▸ Work item
Return all lines in the data where the string "ionisation" can be found.
[[ Given information, beginning ]]
Computed values

Calculations on δ′-NbN with r²SCAN yield a density of states N(E) averaged over approximately EF ± 0.2 eV of 0.301 states/eV per atom and a ⟨vF⟩ of 4.226 10⁵ m/s.
With DFT-LDA, we obtain for a tantalum atom occupying a niobium lattice site in MoNbS4 (space group P-6m2) (substituted fraction x = 1/4) (remark: doubtful: it includes the strain energy of another functional's geometry) a ΔE_sub of -0.08 eV.
With mBJ, we obtain for ordered ThSe0.5S2.5 (space group Pm) a directionally averaged hole effective mass (harmonic mean) of 1.610 m_e.
Calculations on a sheet of MoWS4 with GGA-PBEsol yield an ionisation energy of 5.86 eV.
Calculations on the (001) face of Na (space group Pm-3n) (4.1 Å thick) with PW91 yield a workfunction of 2.62 eV. Experimentally, Na (phase not stated) has a work function of 2.75 eV (polycrystal or average over low-index faces).
With GGA-PBEsol, we obtain for a neutral silicon antisite on the tin site (next to 1 Si and 3 Sn) in ordered Sn0.375Si0.625 (space group P1) (32-atom supercell) a density of states N(E) averaged over approximately EF ± 0.4 eV of 0.148 states/eV per atom.
Calculations on Cl substituting for O (site 2 of 6) in TiSiO4 (space group P2) (1 in 24) with GGA-PBEsol yield a length of lattice vector a of 5.883 Å, a unit-cell edge length b of 5.362 Å, a c-axis length of 9.291 Å, an average distance from the dopant site to its 2 nearest neighbors of 2.335 Å and a ΔV_atom/V_atom of 2.351 %.
Calculations on LiTi2O4 (space group Imm2) with r²SCAN yield a length of lattice vector a of 3.804 Å, a unit-cell edge length b of 4.033 Å and a c-axis length of 9.034 Å.
Calculations on Ni6As2P (space group P-6) with r²SCAN (remark: doubtful: it includes the strain energy of another functional's geometry) yield a formation energy per atom of -0.32 eV/atom.
Calculations on a (010) thin film of CuCoSi2 (~11 Å thick, indexed on the ordered crystal's axes, outermost Cu replaced by Au) with GGA-PBE yield a density of states N(E) averaged over approximately EF ± 0.2 eV of 0.529 states/eV per atom.
With GGA-PBE, we obtain for the (010) face of SnIn3 (space group Cm) (11.0 Å thick) a workfunction of 3.89 eV.
Calculations on scandium on a lattice site (site 2 of 2) in 9R Li (substituted fraction x = 1/48) with vdW-DF-cx yield a density of states N(E) averaged over approximately EF ± 0.4 eV of 0.520 states/eV per atom.
Calculations on a boron atom occupying a nitrogen lattice site (next to 2 Hf and 4 Zr) in ordered Hf0.75Zr0.25N (space group P4/mmm) (substituted fraction x = 1/16) with GGA-PBEsol (remark: doubtful) yield a ΔE_sub of 2.52 eV.
With PBEsol+D3, we obtain for a (111) thin film of In (approx. thickness 10 Å, Mg instead of the outermost In) (remark: doubtful) a density of states N(E) averaged over approximately EF ± 0.2 eV of 0.371 states/eV per atom.
With HSE06@PBE, we obtain for a two-dimensional (2D) nanosheet of ZrHf2S6 (space group C2/m) (2-layer slab) a calculated minimum direct band gap of 2.188 eV.
With PBEsol0, we obtain for In6Al2Sb7As (space group Cm) (remark: doubtful: it includes the strain energy of another functional's geometry) a mixing enthalpy with respect to Fmm2 In8Sb7As and Fmm2 Al8Sb7As of 2.216 meV/atom.
Calculations on a neutral Ga vacancy (site 2 of 5) in InGa5N6 (space group P1) (24-atom cell, from the pure elements) with GGA-PBEsol (remark: doubtful: it relaxed to a cell whose proportions differ from the given one's by over 8%) yield an E_form of 7.58 eV.
With GGA-PBEsol, we obtain for the (010) surface of In2Ga2PAs3 (space group Cm) (10.3 Å film) a nearest-neighbor distance averaged over all atoms of 2.454 Å, a z_max − z_min of the slab's atomic positions of 9.055 Å and a shortest interatomic distance of 2.344 Å.
Calculations on the (11-20) surface of PbGeCSi (space group R3m) (5.8 Å film) with GGA-PBE yield a density of states N(E) averaged over approximately EF ± 0.2 eV of 0.554 states/eV per atom.
Calculations on Sb substituting for Ge (site 2 of 3) in Ge3Si3N8 (space group Cc) (1 in 6) with MACE-MPA-0+D3(BJ) (machine-learned potential) yield a ΔE_sub of 2.86 eV.
With GGA-PBEsol, we obtain for the (110) surface of TaVC2 (space group P4/mmm) (4.3 Å film) a surface energy per unit area of 1.80 J m-2.
Calculations on the (010) surface of HfZrO4 (space group Pmmn) (7.2 Å film) with GGA-PBEsol yield an EA of 2.49 eV.
Calculations on InB2P3 (space group Imm2) with PBEsol+D3(BJ) (remark: doubtful: it includes the strain energy of another functional's geometry) yield a formation energy per atom of -0.11 eV/atom.
With DFT-LDA, we obtain for the (100) surface of YNi2B2C (space group I4/mmm) (3.5 Å film) a workfunction of 4.51 eV.
With DFT-LDA, we obtain for a magnesium atom occupying a lithium lattice site (site 2 of 2) in Li2AgCuH4O4 (space group P2) (substituted fraction x = 1/4) (remark: doubtful: it includes the strain energy of another functional's geometry) a ΔE_sub of -0.17 eV.
Calculations on C49 TiSi2 (space group Cmcm) with optB88-vdW yield a density of states N(E) averaged over approximately EF ± 0.2 eV of 0.256 states/eV per atom.
Calculations on a neutral Se-on-S antisite in SnSSe (space group P-3m1) (24-atom cell, from the pure elements) with MACE-MPA-0 (machine-learned potential) (remark: doubtful: it includes the strain energy of another functional's geometry) yield an E_form of 0.10 eV.
With GGA-PBE, we obtain for the (0001) face of SnO2 (space group P3_221) (6.3 Å thick) a calculated minimum direct band gap of 1.536 eV. Experiment gives SnO2 (P42/mnm) a band gap of 3.6 eV (n-type).
Calculations on a two-dimensional (2D) nanosheet of Sn2Ge2S5Se3 with GGA-PBEsol (remark: doubtful) yield an ionisation energy of 5.85 eV.
Calculations on vanadium on a lattice site in body-centered cubic Ta (substituted fraction x = 1/32) with GGA-PBE yield a ΔE_sub of 0.22 eV.
Calculations on a lead atom occupying an aluminum lattice site (site 3 of 3) in ordered Ga0.5Al0.5As (space group P3m1) (substituted fraction x = 1/12) with PET-OMat-S+D3(BJ) (machine-learned potential) yield a ΔE_sub of 1.79 eV.
With GGA-PBE, we obtain for an aluminum atom occupying a zinc lattice site (site 2 of 6) in Zn6S5Te (space group P3m1) (substituted fraction x = 1/18) a ΔE_sub of 0.85 eV.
[[ Given information, end ]]
▸ Result
Calculations on a sheet of MoWS4 with GGA-PBEsol yield an ionisation energy of 5.86 eV.
Calculations on a two-dimensional (2D) nanosheet of Sn2Ge2S5Se3 with GGA-PBEsol (remark: doubtful) yield an ionisation energy of 5.85 eV.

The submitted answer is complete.